Please set the lines down again exactly, from the top of the entries through the line that contains "Zn–Zn nearest-neighbor distance: 2.62".

[INPUT RECORDS]

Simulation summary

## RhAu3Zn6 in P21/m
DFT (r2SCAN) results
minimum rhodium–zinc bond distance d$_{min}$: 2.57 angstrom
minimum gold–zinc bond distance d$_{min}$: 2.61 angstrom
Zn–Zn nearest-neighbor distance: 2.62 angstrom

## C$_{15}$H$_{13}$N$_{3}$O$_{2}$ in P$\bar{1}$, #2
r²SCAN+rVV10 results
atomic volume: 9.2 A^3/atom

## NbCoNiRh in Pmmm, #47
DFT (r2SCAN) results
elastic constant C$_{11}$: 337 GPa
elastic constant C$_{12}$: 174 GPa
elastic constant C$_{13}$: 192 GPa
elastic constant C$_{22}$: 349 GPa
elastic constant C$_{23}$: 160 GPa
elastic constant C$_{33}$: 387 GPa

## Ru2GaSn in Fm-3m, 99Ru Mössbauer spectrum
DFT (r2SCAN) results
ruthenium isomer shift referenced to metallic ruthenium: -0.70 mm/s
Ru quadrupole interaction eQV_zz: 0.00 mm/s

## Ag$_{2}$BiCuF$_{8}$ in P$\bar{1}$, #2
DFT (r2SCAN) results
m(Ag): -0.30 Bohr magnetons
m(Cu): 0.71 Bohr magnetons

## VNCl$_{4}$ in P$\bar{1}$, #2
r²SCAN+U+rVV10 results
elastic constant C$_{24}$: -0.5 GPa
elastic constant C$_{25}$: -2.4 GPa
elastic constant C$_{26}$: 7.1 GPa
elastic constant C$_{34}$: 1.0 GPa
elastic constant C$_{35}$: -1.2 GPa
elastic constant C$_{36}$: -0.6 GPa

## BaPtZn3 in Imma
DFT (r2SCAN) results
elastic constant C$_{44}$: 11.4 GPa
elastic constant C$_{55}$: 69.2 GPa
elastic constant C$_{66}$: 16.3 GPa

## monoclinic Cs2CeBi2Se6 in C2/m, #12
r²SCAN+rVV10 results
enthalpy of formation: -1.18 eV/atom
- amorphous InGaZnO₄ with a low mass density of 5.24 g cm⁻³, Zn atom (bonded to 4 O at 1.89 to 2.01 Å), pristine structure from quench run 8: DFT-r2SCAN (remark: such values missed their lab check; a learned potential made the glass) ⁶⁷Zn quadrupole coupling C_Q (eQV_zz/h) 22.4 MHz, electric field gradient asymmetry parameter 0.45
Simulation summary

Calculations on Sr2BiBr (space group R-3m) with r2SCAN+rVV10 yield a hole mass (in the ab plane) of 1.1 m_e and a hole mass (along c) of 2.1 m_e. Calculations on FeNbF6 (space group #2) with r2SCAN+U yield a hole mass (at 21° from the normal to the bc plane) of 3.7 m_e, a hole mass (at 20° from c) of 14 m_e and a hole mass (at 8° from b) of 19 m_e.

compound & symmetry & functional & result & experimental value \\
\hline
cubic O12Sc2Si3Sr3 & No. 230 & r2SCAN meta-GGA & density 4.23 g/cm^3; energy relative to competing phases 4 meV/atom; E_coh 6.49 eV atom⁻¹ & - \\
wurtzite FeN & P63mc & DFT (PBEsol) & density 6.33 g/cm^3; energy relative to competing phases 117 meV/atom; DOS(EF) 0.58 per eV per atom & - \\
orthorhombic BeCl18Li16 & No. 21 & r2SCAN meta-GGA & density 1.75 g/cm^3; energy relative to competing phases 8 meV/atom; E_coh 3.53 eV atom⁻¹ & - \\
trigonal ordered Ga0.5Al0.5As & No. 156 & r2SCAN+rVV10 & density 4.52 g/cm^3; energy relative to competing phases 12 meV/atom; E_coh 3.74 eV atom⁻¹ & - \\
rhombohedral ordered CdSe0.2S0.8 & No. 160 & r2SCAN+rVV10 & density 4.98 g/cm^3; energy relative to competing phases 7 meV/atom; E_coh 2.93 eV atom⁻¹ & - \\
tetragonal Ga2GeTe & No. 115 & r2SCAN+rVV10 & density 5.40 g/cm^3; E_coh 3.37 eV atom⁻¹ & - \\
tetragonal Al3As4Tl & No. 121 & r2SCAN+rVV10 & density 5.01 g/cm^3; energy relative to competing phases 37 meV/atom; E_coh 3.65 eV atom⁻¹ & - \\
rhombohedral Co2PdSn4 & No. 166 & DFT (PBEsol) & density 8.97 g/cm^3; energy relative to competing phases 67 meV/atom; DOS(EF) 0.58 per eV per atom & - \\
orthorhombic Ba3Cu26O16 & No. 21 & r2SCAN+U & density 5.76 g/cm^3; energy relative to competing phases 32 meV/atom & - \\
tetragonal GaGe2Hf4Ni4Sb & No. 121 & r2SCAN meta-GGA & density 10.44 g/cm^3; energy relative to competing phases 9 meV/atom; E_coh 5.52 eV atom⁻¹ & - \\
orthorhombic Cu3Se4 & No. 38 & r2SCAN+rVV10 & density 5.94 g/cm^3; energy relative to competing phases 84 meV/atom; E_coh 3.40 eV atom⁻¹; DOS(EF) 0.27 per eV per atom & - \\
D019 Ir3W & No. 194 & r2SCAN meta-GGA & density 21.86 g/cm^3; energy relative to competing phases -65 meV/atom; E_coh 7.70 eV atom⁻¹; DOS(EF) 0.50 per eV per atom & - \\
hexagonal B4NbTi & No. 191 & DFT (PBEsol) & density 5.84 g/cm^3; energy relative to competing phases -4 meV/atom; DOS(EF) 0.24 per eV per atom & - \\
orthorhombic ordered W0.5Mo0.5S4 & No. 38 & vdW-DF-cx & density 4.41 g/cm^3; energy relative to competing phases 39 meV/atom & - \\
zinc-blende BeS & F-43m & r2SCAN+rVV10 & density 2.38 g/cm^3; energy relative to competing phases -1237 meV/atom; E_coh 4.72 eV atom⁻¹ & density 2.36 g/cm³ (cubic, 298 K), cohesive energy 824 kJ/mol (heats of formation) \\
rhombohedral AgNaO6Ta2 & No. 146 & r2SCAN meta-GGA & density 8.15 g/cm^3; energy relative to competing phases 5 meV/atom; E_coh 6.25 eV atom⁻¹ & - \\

[/INPUT RECORDS]

OUTPUT FOR THIS TASK:
Simulation summary

## RhAu3Zn6 in P21/m
DFT (r2SCAN) results
minimum rhodium–zinc bond distance d$_{min}$: 2.57 angstrom
minimum gold–zinc bond distance d$_{min}$: 2.61 angstrom
Zn–Zn nearest-neighbor distance: 2.62 angstrom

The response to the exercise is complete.